:: Exercise goal ::
Once the line containing "h-BN-like AlN with" is found in the entries below, restate it and each following line word for word, stopping after the line containing "atomic Cl adsorbed".

○ ○ ○

Formula & Symmetry & System & Functional & Remark & Result \\
\hline
gas-phase dissociation S(OH)(OiPr)⁺ → S(OiPr) + OH⁺ & - & - & ωB97M-V//ωB97X-D3(BJ) & not checked against measurements & 0 K dissociation energy 8.00 eV \\
tetragonal Al$_{2}$BaGe$_{2}$ & #139 & cell and coordinates from the r²SCAN meta-GGA & r2SCAN + Boltzmann transport with a constant mean free path & not checked against measurements & orbital magnetoresistance with the field perpendicular to the current (three-axis average, field × mean free path = 100 T nm) 3.4 %; orbital magnetoresistance with the field perpendicular to the current (three-axis average, field × mean free path = 1000 T nm) 93 %; orbital magnetoresistance with field parallel to current (average of three axes, B times mean free path = 100 T nm) 0.66 %; orbital magnetoresistance with field parallel to current (average of three axes, B times mean free path = 1000 T nm) 9.5 % \\
gallium monoarsenide & #216 & periodically ordered alloy containing 1 Y_Ga per 8 Ga lattice sites, neutral Ga$_{7}$YAs$_{8}$ supercell, space group F-43m & RPBE & - & mean lattice parameter ⟨a⟩ (host-cell basis) 5.925 Å \\
aluminium nitride & #186 & periodically ordered alloy containing 1 P_N per 8 N lattice sites, wurtzite, charge-neutral Al$_{8}$N$_{7}$P supercell, space group P3m1, (10-10)[-12-10] shear, other stress components relaxed & DFT-r2SCAN & - & strain along the plane normal under 21% shear 2.9 % \\
polar o-HfO$_{2}$ with 3.12% of the cations replaced by Ca and 1.56% of the O sites left vacant as compensation & - & (001) film, 0% biaxial strain, Hf$_{31}$CaO$_{63}$ SQS cell, homogeneous polarization switching via Pbcm with O crossing the cation planes & DFT (LDA) & not checked against measurements & ferroelectric switching energy barrier 167.2 meV per formula unit; end-point energy difference of the switching path (final minus initial) at fixed dopant arrangement -0.1 meV per formula unit; spontaneous polarization P$_{s}$ (half the switched charge along c) 66.1 μC/cm2 \\
near-interface dangling-bond defect on a C atom bonded to three Si atoms, in SiO$_{2}$ on the polar (0001)/(000-1) surfaces of 4H-SiC & - & 0.8 Å into the 4H-SiC from interface 2, the C face, (000-1), of 4H-SiC against SiO2, total charge +1, reaction: C-H + H in a bond of the channel → bare C + H2 & HISS & one path at one site in one model; an end point may not be fully relaxed; more than one step, with one saddle converged; the same calculation in HSE06 missed its lab check & energy of the transition state relative to the neutral dangling bond alone, H2 in the gas and a hole at the valence edge of 4H-SiC 0.46 eV \\
h-BN-like AlN with 27.1% Sc substitution on the cation sublattice, layers constrained to be planar & - & in-plane lattice fixed to that of wurtzite (0001) at 0% biaxial strain, one Al$_{35}$Sc$_{13}$N$_{48}$ special quasirandom structure & HSE06 on r2SCAN+rVV10 geometries & not checked against measurements & valence-band maximum (VBM) position vs. that of the WZ film, with energies lined up at the anions 1.52 eV; conduction-band minimum (CBM) position vs. that of the WZ film, with energies lined up at the anions -0.51 eV \\
the gas-phase dissociation GaMe2Ph → GaMe2 + Ph & - & - & PBE0-D3(BJ)//ωB97X-D3(BJ) & not checked against measurements & energy required to break the bond at T = 0 K 3.61 eV \\
monoclinic hafnium(IV) oxide & #14 & As at the Hf position, total magnetic moment 0 μB for q = -3 and 1 μB for q = -4 & DFT-HSE06 & one charge is never the lowest (negative U); the same atoms are lower as another defect; it has rearranged away from the named sites & mass-weighted structural difference ΔQ = (Σ m$_{i}$ ΔR_i²)^½ between charge states -3 and -4 12.00 amu^½ Å; largest single-atom relaxation between charge states -3 and -4 1.30 Å \\
atomic Cl adsorbed on bare Ir(111) & - & coverage 0.98 per nm² & r2SCAN+rVV10 & - & Q$_{Bader}$(adsorbate), net -0.36 e; ΔΦ -0.20 eV; size of the Hirshfeld-partitioned spin moment on the adsorbed species 0.00 Bohr magnetons \\
bare Rh(111) & - & C atom (bonded to 3 F, and to Rh of the surface) of intact adsorbed CF3, coverage 1.01 per nm² & RPBE ΔSCF on r2SCAN+rVV10 geometries & not checked against measurements & ΔE$_{B}$(C 1s) relative to C bound to 4 H in CH$_{4}$(g), with the adsorbate-free work function φ added to the Fermi-referenced E$_{B}$ 3.21 eV \\
gaseous In(vinyl)3 & - & name: trivinylindium & ωB97X-D3(BJ) & - & charge on the In atom from Hirshfeld population analysis (HPA) 0.57 e; Hirshfeld charge on each vinyl ligand -0.19 e \\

○ ○ ○

:: Reply ::
h-BN-like AlN with 27.1% Sc substitution on the cation sublattice, layers constrained to be planar & - & in-plane lattice fixed to that of wurtzite (0001) at 0% biaxial strain, one Al$_{35}$Sc$_{13}$N$_{48}$ special quasirandom structure & HSE06 on r2SCAN+rVV10 geometries & not checked against measurements & valence-band maximum (VBM) position vs. that of the WZ film, with energies lined up at the anions 1.52 eV; conduction-band minimum (CBM) position vs. that of the WZ film, with energies lined up at the anions -0.51 eV \\
the gas-phase dissociation GaMe2Ph → GaMe2 + Ph & - & - & PBE0-D3(BJ)//ωB97X-D3(BJ) & not checked against measurements & energy required to break the bond at T = 0 K 3.61 eV \\
monoclinic hafnium(IV) oxide & #14 & As at the Hf position, total magnetic moment 0 μB for q = -3 and 1 μB for q = -4 & DFT-HSE06 & one charge is never the lowest (negative U); the same atoms are lower as another defect; it has rearranged away from the named sites & mass-weighted structural difference ΔQ = (Σ m$_{i}$ ΔR_i²)^½ between charge states -3 and -4 12.00 amu^½ Å; largest single-atom relaxation between charge states -3 and -4 1.30 Å \\
atomic Cl adsorbed on bare Ir(111) & - & coverage 0.98 per nm² & r2SCAN+rVV10 & - & Q$_{Bader}$(adsorbate), net -0.36 e; ΔΦ -0.20 eV; size of the Hirshfeld-partitioned spin moment on the adsorbed species 0.00 Bohr magnetons \\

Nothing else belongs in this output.